WHAT THIS TASK INVOLVES ->
Note each line of the listing that contains the string "energy", and copy it.
INFORMATION PROVIDED section start
crystal  space group  case  functional  remark  result
Pd12Sn3Ta  Cm, monoclinic  (010) face  ML-r2SCAN  -  H adsorption energy (r2SCAN) -0.6 eV
CaS  Fm-3m  Na on Ca's site, in the growth that favours it most  ML-r²SCAN+rVV10 with HSE06 band edges  further charges may be stable  midgap formation energy -0.3 eV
INFORMATION PROVIDED section end
SOLUTION ->
Pd12Sn3Ta  Cm, monoclinic  (010) face  ML-r2SCAN  -  H adsorption energy (r2SCAN) -0.6 eV
CaS  Fm-3m  Na on Ca's site, in the growth that favours it most  ML-r²SCAN+rVV10 with HSE06 band edges  further charges may be stable  midgap formation energy -0.3 eV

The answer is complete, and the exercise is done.